• [ABOUT THIS EXERCISE] Give the count of lines in the data that include "orthorhombic", with no other words.

[Records drawn from a dataset]
·····
Calculated properties

CdV$_2$SnO$_6$ (#146) by PBEsol => DOS near E$_F$ (about ±0.2 eV) 0.622 states/eV per atom, spin polarisation near the Fermi level 99.58 %, largest local spin magnetic moment μ$_{spin}$ 0.913 Bohr magnetons
ScNbTe$_3$ (#148) by SCAN => DOS near E$_F$ (about ±0.2 eV) 0.593 states/eV per atom
RuRh (#5), biaxially strained by -1% in the (010) plane by r²SCAN => DOS near E$_F$ (about ±0.2 eV) 0.894 states/eV per atom, E$_{strain}$ 5.721 meV per atom, mean in-plane stress σ$_∥$ (positive = tensile) -6.637 GPa
ZrWTe$_8$ (#89), +2.4% strain applied along the [110] axis by PBEsol => DOS near E$_F$ (about ±0.2 eV) 0.296 states/eV per atom, E$_{strain}$ 3.425 meV per atom, uniaxial stress σ (positive in tension) 1.566 GPa
CuIn$_2$GeO$_6$ (#187) by PBEsol => DOS near E$_F$ (about ±0.2 eV) 0.122 states/eV per atom, spin polarisation near the Fermi level 12.62 %, largest local spin magnetic moment μ$_{spin}$ 0.603 Bohr magnetons
AgIr$_3$Ni$_2$ (#156) by PBE => DOS near E$_F$ (about ±0.2 eV) 1.249 states/eV per atom, spin polarisation near the Fermi level -14.51 %, largest local spin magnetic moment μ$_{spin}$ 0.752 Bohr magnetons
NiAs-type SnCu (P63/mmc) by r²SCAN+SOC => DOS near E$_F$ (about ±0.2 eV) 0.319 states/eV per atom, average band velocity magnitude at E$_F$ 11.70 10⁵ m/s
SrAl$_4$ (#139), ε$_{biax}$ = +1.6% in the (100) plane, all other strains zero by PBEsol => DOS near E$_F$ (about ±0.2 eV) 0.272 states/eV per atom, E$_{strain}$ 4.454 meV per atom, mean in-plane stress σ$_∥$ (positive = tensile) 2.055 GPa
HfMoCN (P3m1), -3.6% biaxial strain in the (0001) plane by r²SCAN => DOS near E$_F$ (about ±0.2 eV) 0.795 states/eV per atom, average band velocity magnitude at E$_F$ 2.990 10⁵ m/s, E$_{strain}$ 27.78 meV per atom, mean in-plane stress σ$_∥$ (positive = tensile) -9.674 GPa
Ge5Si2C (P3m1), +1% biaxial strain in the (0001) plane, other dimensions held by LDA => DOS near E$_F$ (about ±0.2 eV) 0.079 states/eV per atom, E$_{strain}$ 2.313 meV per atom, mean in-plane stress σ$_∥$ (positive = tensile) 2.091 GPa
CuCoNi2 (R-3m) by PBEsol => DOS near E$_F$ (about ±0.2 eV) 1.075 states/eV per atom, average band velocity magnitude at E$_F$ 3.096 10⁵ m/s, spin polarisation near the Fermi level -67.85 %, largest local spin magnetic moment μ$_{spin}$ 1.666 Bohr magnetons, intraband plasma frequency ω$_p$ (isotropic average) 6.406 eV, unscreened plasma energy in the basal plane 6.676 eV
TiPdGe (#189) by rev-vdW-DF2 => DOS near E$_F$ (about ±0.2 eV) 0.496 states/eV per atom
Au2SiP2 (Cmcm) by r²SCAN+SOC => DOS near E$_F$ (about ±0.2 eV) 0.310 states/eV per atom
AuSn2Sb2 (C2/c) by optB88-vdW => DOS near E$_F$ (about ±0.2 eV) 0.414 states/eV per atom
VPtS4 (P2/m) by LAK => DOS near E$_F$ (about ±0.2 eV) 0.396 states/eV per atom, spin polarisation near the Fermi level 66.55 %, largest local spin magnetic moment μ$_{spin}$ 1.302 Bohr magnetons
MgY$_6$Ag (#187) by PW91 => DOS near E$_F$ (about ±0.2 eV) 1.459 states/eV per atom
Hf$_2$TiMoN$_4$ (#99), under 9 GPa pressure by r²SCAN => DOS near E$_F$ (about ±0.2 eV) 0.451 states/eV per atom
niobium diselenide (NbSe$_2$), two-dimensional (2D) nanosheet, both in-plane lattice constants changed by +1.2% by GFN1-xTB (tight binding) => DOS near E$_F$ (about ±0.2 eV) 1.594 states/eV per atom, E$_{strain}$ 1.595 meV per atom, mean normal membrane stress (tension positive) 0.653 N/m
AuCuSnSb (#156) by r²SCAN => DOS near E$_F$ (about ±0.2 eV) 0.401 states/eV per atom, average band velocity magnitude at E$_F$ 8.302 10⁵ m/s
HfNb2CN2 (P3m1), +1% biaxial strain in the (11-20) plane by r²SCAN => DOS near E$_F$ (about ±0.2 eV) 0.423 states/eV per atom, E$_{strain}$ 3.690 meV per atom, mean in-plane stress σ$_∥$ (positive = tensile) 5.210 GPa
FeAu7 (Im-3m) by r²SCAN => DOS near E$_F$ (about ±0.2 eV) 0.748 states/eV per atom, spin polarisation near the Fermi level -54.80 %, largest local spin magnetic moment μ$_{spin}$ 3.238 Bohr magnetons
Sb2O3 (P42/mcm) by PBEsol (remark: doubtful) => DOS near E$_F$ (about ±0.2 eV) 0.115 states/eV per atom
Mo6CoIr (Pm-3) by PW91 => DOS near E$_F$ (about ±0.2 eV) 1.250 states/eV per atom, spin polarisation near the Fermi level -10.77 %, largest local spin magnetic moment μ$_{spin}$ 1.123 Bohr magnetons
ZrNbO4 (R-3m) by LDA (VWN) => DOS near E$_F$ (about ±0.2 eV) 0.909 states/eV per atom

Simulation summary

## Ta2PdSi2 (P4/mbm, tetragonal), at the lattice parameters of Hf2PdSi2
r²SCAN results
mean NN distance: 2.527 Å
average nearest-neighbor distance at the 15-coordinate Ta site: 3.031 Å

## Mg4Sn3 (Immm, orthorhombic), +5.4% shear deformation between [100] and [010]
r²SCAN results
mean NN distance: 3.066 Å
d_min(Mg–first shell): 3.019 Å
largest Mg–ligand distance in the first coordination shell: 3.341 Å

## Ga4B3P7 (R3), on the lattice of Ga4B3As7
HSE results
mean NN distance: 2.169 Å
mean distance between the P site and its first-shell neighbors: 2.147 Å

## CaCdOS (P63mc, hexagonal), at the lattice parameters of CaZnOS
GGA-PBEsol results
mean NN distance: 2.203 Å
mean distance between the Cd site and its first-shell neighbors: 2.067 Å

## TiCoSn (P-62m), on the lattice of ZrCoSn
r²SCAN results
mean NN distance: 2.657 Å
average nearest-neighbor distance at the 11-coordinate Ti site: 2.934 Å

## Si2Ge (P63/mmc), on the lattice of Ni2Ge
r²SCAN results
mean NN distance: 2.371 Å
mean distance between the Si site and its first-shell neighbors: 2.565 Å

## Rb3ReO4 (Imm2, orthorhombic), uniaxial ε_[001] = +2.4%, ε⊥ = 0
GGA-PBEsol results
mean NN distance: 2.160 Å
d_min(Re–first shell): 1.797 Å
largest Re–ligand distance in the first coordination shell: 1.820 Å

## BaCd2P2 (P-3m1, trigonal), +3% (11-20) biaxial strain, out-of-plane dimension fixed
r²SCAN results
mean NN distance: 2.825 Å
d_min(Cd–first shell): 2.698 Å
largest Cd–ligand distance in the first coordination shell: 2.814 Å

## Hf4Mn (I4/m, tetragonal), at the lattice parameters of Ta4Mn
r²SCAN results
mean NN distance: 2.609 Å
average nearest-neighbor distance at the 14-coordinate Hf site: 2.989 Å

## Nb2MnIn (P4/mmm, tetragonal), -1.5% (001) biaxial strain, out-of-plane dimension fixed
r²SCAN results
mean NN distance: 2.669 Å
d_min(In–first shell): 2.911 Å
largest In–ligand distance in the first coordination shell: 3.103 Å

## CdSe (Fm-3m), +5.4% shear strain between [110] and [001]
r²SCAN results
mean NN distance: 2.846 Å
d_min(Cd–first shell): 2.846 Å
largest Cd–ligand distance in the first coordination shell: 2.846 Å

## Sn3Cd2SeTe4 (R3m), on the lattice of Sn3Zn2SeTe4
GGA-PBEsol results
mean NN distance: 2.959 Å
average nearest-neighbor distance at the 6-coordinate Cd site: 2.949 Å

## Fe2NiB (I-4, tetragonal), uniaxial ε_[001] = +1%, ε⊥ = 0
r²SCAN results
mean NN distance: 2.133 Å
d_min(B–first shell): 2.118 Å
largest B–ligand distance in the first coordination shell: 2.242 Å

## Ca2Au5Al2 (P4/mmm), +1% biaxial strain in the (100) plane, other dimensions held
r²SCAN results
mean NN distance: 2.730 Å
d_min(Au–first shell): 2.531 Å
largest Au–ligand distance in the first coordination shell: 3.273 Å

## Sc4PtCdAlGa (R3m, rhombohedral), at the lattice parameters of Sc4PtZnAlGa
r²SCAN results
mean NN distance: 2.783 Å
average nearest-neighbor distance at the 14-coordinate Cd site: 3.099 Å

## TaGaF3 (Pm-3m, cubic), at the lattice parameters of VGaF3
r²SCAN results
mean NN distance: 2.228 Å
average nearest-neighbor distance at the 6-coordinate Ta site: 2.058 Å

## Ga6N2P3As (P3m1, trigonal), +4.5% shear deformation between [1-100] and [0001]
r²SCAN results
mean NN distance: 2.172 Å
d_min(P–first shell): 2.283 Å
largest P–ligand distance in the first coordination shell: 2.352 Å

## Co2PdSiO4 (Fmm2, orthorhombic), +3% (001) biaxial strain, out-of-plane dimension fixed
r²SCAN results
mean NN distance: 1.820 Å
d_min(O–first shell): 1.644 Å
largest O–ligand distance in the first coordination shell: 1.658 Å

## Rb3RhO4 (I4/mmm, tetragonal), uniaxial ε_[100] = -3%, ε⊥ = 0
r²SCAN results
mean NN distance: 2.227 Å
d_min(O–first shell): 1.848 Å
largest O–ligand distance in the first coordination shell: 1.848 Å

## InTe (Fm-3m), +2% uniaxial strain along [110], other dimensions held
r²SCAN results
mean NN distance: 3.116 Å
d_min(Te–first shell): 3.116 Å
largest Te–ligand distance in the first coordination shell: 3.147 Å

## Sn3SeTe2 (C2/c, monoclinic), -2.4% (001) biaxial strain, out-of-plane dimension fixed
r²SCAN results
mean NN distance: 3.024 Å
d_min(Sn–first shell): 2.985 Å
largest Sn–ligand distance in the first coordination shell: 3.175 Å

## Cr2Rh3 (I4/mmm, tetragonal), +4.5% shear deformation between [110] and [001]
r²SCAN results
mean NN distance: 2.509 Å
d_min(Rh–first shell): 2.497 Å
largest Rh–ligand distance in the first coordination shell: 2.920 Å

## Cr4PdAlS8 (F-43m, cubic), AFM ↑↑↓↓
GGA-PBEsol results
mean NN distance: 2.305 Å

## ReB3 (rhenium triboride) (R-3m, rhombohedral), +3% (0001) biaxial strain, out-of-plane dimension fixed
r²SCAN results
mean NN distance: 1.873 Å
d_min(B–first shell): 1.746 Å
largest B–ligand distance in the first coordination shell: 1.840 Å

## Sr3GeO (Pnma, orthorhombic), +1.5% (001) biaxial strain, out-of-plane dimension fixed
r²SCAN results
mean NN distance: 2.715 Å
d_min(O–first shell): 2.587 Å
largest O–ligand distance in the first coordination shell: 2.608 Å

## PtLi7 (Fm-3m), +3% biaxial strain in the (001) plane, other dimensions held
r²SCAN results
mean NN distance: 2.840 Å
d_min(Li–first shell): 2.840 Å
largest Li–ligand distance in the first coordination shell: 2.882 Å

## CsVCl3 (cesium trichlorovanadate(II)) (P63/mmc, hexagonal), +1.5% (0001) biaxial strain, out-of-plane dimension fixed
r²SCAN results
remark: doubtful: the run may have ended in a false, metastable or unconverged electronic or spin state
mean NN distance: 2.710 Å
d_min(Cl–first shell): 2.465 Å
largest Cl–ligand distance in the first coordination shell: 2.465 Å

## V3SnO8 (P2, monoclinic), +2.25% (100) biaxial strain, out-of-plane dimension fixed
r²SCAN results
mean NN distance: 1.880 Å
d_min(V–first shell): 1.825 Å
largest V–ligand distance in the first coordination shell: 2.149 Å

## ScPb2TaO6 (P4/mbm, tetragonal), uniaxial ε_[100] = -3%, ε⊥ = 0
HSE results
mean NN distance: 2.081 Å
d_min(O–first shell): 1.977 Å
largest O–ligand distance in the first coordination shell: 2.141 Å

## V2Zr2Se7Te (Pm), on the lattice of Hf2Zr2Se7Te
r²SCAN+D3(BJ) results
mean NN distance: 2.614 Å
average nearest-neighbor distance at the 6-coordinate V site: 2.617 Å

## Ru3Pt (Imm2), +1.5% shear strain between [100] and [010]
r²SCAN results
mean NN distance: 2.640 Å
d_min(Ru–first shell): 2.633 Å
largest Ru–ligand distance in the first coordination shell: 2.735 Å

## CoAuAg4Sn6 (P-3m1, trigonal), at the lattice parameters of CoAuCu4Sn6
r²SCAN results
mean NN distance: 2.604 Å
average nearest-neighbor distance at the 8-coordinate Ag site: 2.700 Å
compound	space group	system	method	remark	result
amorphous InGaZnO4 (cooled at 3 K/ps)	-	H atom (neighbours Zn at 1.83 Å (which has 4 O); nearest O at 2.16 and 2.39 Å) with the most spin in its sphere at interstitial H (charge 0; as H on metal; nearest metals Zn at 1.8 Å, Ga at 2.2 Å, Zn at 2.4 Å, Zn at 2.6 Å and Ga at 2.7 Å)	HSE06 on r2SCAN geometries	a learned potential made the glass; this form is never the stable one in HSE06	s-projected atomic spin population (PAW sphere) 0.271 electrons
titanium aluminide	P4/mmm, #123	anti-site disordering, S_LRO = 0.00, versus 1 for the ordered crystal and 0 for random site occupancy, static ions, orientational average	LDA + Kubo-Greenwood on PBEsol geometries	not checked against measurements	residual (zero-temperature) resistivity 152 μΩ cm
the reaction AlH2I* → AlHI* + H* on Al/Rh-terminated RhAl(110)	-	-	optB88-vdW//rev-vdW-DF2	the same calculation in rev-vdW-DF2 missed its lab check; a bond is so stretched that an adsorbate may be little more than its pieces	activation barrier relative to the adsorbed reactant 0.02 eV
wurtzite aluminum nitride	-	defect pair of a boron substitutional on aluminum and a silicon substitutional on aluminum, lowest-energy structure taken separately for each charge	HSE06	it may have changed its form; a charge isn't stable at this strain; not checked against measurements	(+1/0) charge transition level above the VBM at -2% biaxial strain in the (001) plane 5.389 eV
gaseous BMe(OEt)	-	name: ethoxo(methyl)boron	ωB97M-V//ωB97X-D3(BJ)	-	B 2p AO contribution to the excess-electron MO (optimized anion) 41 %; B 2s AO contribution to the excess-electron MO (optimized anion) 26 %; H 1s AO contribution to the excess-electron MO (optimized anion) 7 %; O 2p AO contribution to the excess-electron MO (optimized anion) 4 %; portion of the geometry-optimised anion's extra-electron orbital falling outside the shells occupied in the free atoms 15 %; r.m.s. radius of the attached electron's orbital in the geometry-optimised anion 2.0 Å
bare W(110)	-	Cl atom (bonded to 3 W of the surface; one of 2 alike) of reacted Cl2 (split into 2 × Cl (on W)), coverage 0.88 per nm²	r2SCAN+rVV10	other products may be lower	d_min(Cl_ads–W_surf) 2.48 Å; longest Cl–W(surf) bond length 2.57 Å; height above the topmost non-hydrogen atom of the adsorbate-free surface 1.9 Å
O interstitial in amorphous In-Ga-Zn-O (In:Ga:Zn = 5:1:6)	-	at a site where it rests at charge 0 as a peroxide ion, with O bonded to In at 2.17 Å, Zn at 2.21 Å, In at 2.55 Å, and O bonded to In at 2.13 Å, In at 2.38 Å, In at 2.41 Å	HSE06	a learned potential made the glass; not checked against measurements, and a related check on crystals missed; the RPA puts such levels lower in energy; one site in one model	E_c − ε(0/2−) 0.50 eV
the reaction COOH* → CO2* + H* on Si-terminated NiSi2(111)	-	-	optB88-vdW//rev-vdW-DF2	not checked against measurements	reaction energy for separately adsorbed reactants and products -0.30 eV
β-Si3N4(0001) with 6.0 OH and 6.0 NH per nm², carrying the product of O-H* + Ru(tmm)(CO)3 → O-Ru(CO)3(tmm·H)*	-	reaction Ru(CO)3(tmm·H)* + H2 → RuH(CO)3* + tmm·H2, 1.50 nm² cell, gas at 10 Pa	transition-state theory on HSE06-D3(BJ)//r2SCAN+rVV10	not checked against measurements; the slab has a lower form; with estimated vibrations	log10 of the net rate per site in s⁻¹ at 150 °C, for this reaction in the absence of competing ones -10.5; log10 of the net rate per site in s⁻¹ at 250 °C, for this reaction in the absence of competing ones -8.0; log10 of the net rate per site in s⁻¹ at 350 °C, for this reaction in the absence of competing ones -6.2; log10 of the net rate per site in s⁻¹ at 450 °C, for this reaction in the absence of competing ones -5.0
initially clean rutile TiO2(110) with 1.7 O atoms per nm² each replaced by 2 F atoms	-	1.15 nm² surface cell	rev-vdW-DF2//r2SCAN+rVV10	a rebuilt layer, which a real surface needn't reach; sensitive to the slab's thickness	modification-induced vacuum level shift, measured against the potential deep inside the slab 0.60 eV
Y + Xe system (two neutral atoms in free space)	-	lowest electronic state found, relative to the separated-atom limit	scalar-relativistic Hartree-Fock	not checked against measurements	pair potential V(r) at r = 0.35 Å 8261.6 eV; pair potential V(r) at r = 0.4 Å 5668.8 eV; pair potential V(r) at r = 0.45 Å 4063.3 eV; pair potential V(r) at r = 0.5 Å 3025.2 eV; pair potential V(r) at r = 0.6 Å 1765.6 eV; pair potential V(r) at r = 0.7 Å 1047.0 eV
thermal ALD of molybdenum films on Mo(110) from MoOCl3, with B2H6 as the second reactant	-	doses: 10 Pa for 2 s then 100 Pa for 10 s, with 5 s purges	a mean-field microkinetic model on optB88-vdW//rev-vdW-DF2 (worse than guessing on published processes)	this model missed its lab check; self-limited growth, with solid MoB favoured	net Mo gain per ALD cycle at a substrate temperature of 200 °C 9.5 atoms/nm²
gas-phase dissociative electron attachment e⁻ + ZrCp(OH) → ZrCp + OH⁻	-	-	B2GP-PLYP-D3(BJ)//ωB97X-D3(BJ)	not checked against measurements; a ground state's spin is unsure	thermochemical reaction threshold ΔE(0 K) 4.08 eV
hydroxyl-covered monoclinic HfO2(-111) with OH densities of 2.3 nm⁻² (terminal) and 2.3 nm⁻² (bridging)	-	surface Hf atom (bonded to 6 O, and to O of the adsorbate; 1.8 Å below the adsorbate-free surface's top heavy atom; one of 2 alike) beside reacted EtCOOH (split into C3H5O2 (on Hf) and H (on O)), areal coverage of 0.76 per square nanometer	r2SCAN on r2SCAN+rVV10 geometries	other products may be lower	ground-state partial charge on Hf from Bader analysis 2.67 e; final-state Bader charge of Hf, including the core-hole charge 2.82 e
diamond cubic silicon	Fd-3m, #227	defect pair of substitutional antimony and substitutional selenium, spin-polarized, total moment 0 μB at charge state +1 and 1 μB at charge state 0	HSE06	it has rearranged away from the named sites; such energies were too low in their lab check	vertical luminescence energy for conduction-band electron capture, initial defect charge +1 0.07 eV; vertical photoionisation energy for electron release from charge state 0 0.15 eV; vertical emission energy for radiative capture of a hole by the defect in charge state 0 0.99 eV; vertical optical transition energy for hole ionization at q = +1 1.07 eV
Cl interstitial in amorphous In-Ga-Zn-O (In:Ga:Zn = 10:1:1)	-	charge -1, as a chloride ion, with Cl bonded to In at 2.65 Å, In at 2.69 Å, In at 2.99 Å, In at 3.00 Å	r²SCAN	a learned potential made the glass	ω_max of the defect (harmonic, host fixed) 230 1/cm; QTAIM charge of that Cl atom -0.70 e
·····
• [ANSWER FOR THE TASK] 4